BRIEF: Keeping every line intact, repeat the data word for word.

DATASET EXTRACT:
******

Simulation summary

harmonic transition-state theory on r²SCAN+rVV10//rev-vdW-DF2 predicts that Al(CH3)Cl* dissociation into AlCl* and CH3* on Ru(0001) (remark: the same calculation in rev-vdW-DF2 missed its lab check on barriers; no saddle was found on the path) has a log10 of the forward rate constant in s⁻¹ (200 °C) of 10.8, a log10 of the forward rate constant in s⁻¹ (300 °C) of 11.2, a log10 of the forward rate constant in s⁻¹ (400 °C) of 11.5 and a log10 of the backward rate constant in s⁻¹ (300 °C, per site at unit coverages) of 8.3.

harmonic transition-state theory on RPBE//rev-vdW-DF2 predicts that the reaction (Cp)* → CHCHCHCHCH* on Rh(111) precovered with 3.0 I per nm² (1.01 nm² surface supercell) has a log10 of the forward rate constant in s⁻¹ (200 °C) of -1.0, a log10 of the forward rate constant in s⁻¹ (300 °C) of 1.5, a log10 of the forward rate constant in s⁻¹ (400 °C) of 3.2 and a log10 of the backward rate constant in s⁻¹ (300 °C) of 6.8.

harmonic transition-state theory on RPBE//rev-vdW-DF2 gives NH3* → NH2* + H* on Mo(110) precovered with 7.1 NH/nm² (1.12 nm² surface supercell) (remark: the layer rearranges into a lower form than its reference; the layer has a lower arrangement that the search missed; counts from the reactant's rearranged layer; the search may have missed a lower arrangement of the layer) a log10 of the forward rate constant in s⁻¹ (200 °C) of 6.1, a log10 of the forward rate constant in s⁻¹ (300 °C) of 7.2 and a log10 of the forward rate constant in s⁻¹ (400 °C) of 8.0.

******

ANSWER FOR THIS EXERCISE:
Simulation summary

harmonic transition-state theory on r²SCAN+rVV10//rev-vdW-DF2 predicts that Al(CH3)Cl* dissociation into AlCl* and CH3* on Ru(0001) (remark: the same calculation in rev-vdW-DF2 missed its lab check on barriers; no saddle was found on the path) has a log10 of the forward rate constant in s⁻¹ (200 °C) of 10.8, a log10 of the forward rate constant in s⁻¹ (300 °C) of 11.2, a log10 of the forward rate constant in s⁻¹ (400 °C) of 11.5 and a log10 of the backward rate constant in s⁻¹ (300 °C, per site at unit coverages) of 8.3.

harmonic transition-state theory on RPBE//rev-vdW-DF2 predicts that the reaction (Cp)* → CHCHCHCHCH* on Rh(111) precovered with 3.0 I per nm² (1.01 nm² surface supercell) has a log10 of the forward rate constant in s⁻¹ (200 °C) of -1.0, a log10 of the forward rate constant in s⁻¹ (300 °C) of 1.5, a log10 of the forward rate constant in s⁻¹ (400 °C) of 3.2 and a log10 of the backward rate constant in s⁻¹ (300 °C) of 6.8.

harmonic transition-state theory on RPBE//rev-vdW-DF2 gives NH3* → NH2* + H* on Mo(110) precovered with 7.1 NH/nm² (1.12 nm² surface supercell) (remark: the layer rearranges into a lower form than its reference; the layer has a lower arrangement that the search missed; counts from the reactant's rearranged layer; the search may have missed a lower arrangement of the layer) a log10 of the forward rate constant in s⁻¹ (200 °C) of 6.1, a log10 of the forward rate constant in s⁻¹ (300 °C) of 7.2 and a log10 of the forward rate constant in s⁻¹ (400 °C) of 8.0.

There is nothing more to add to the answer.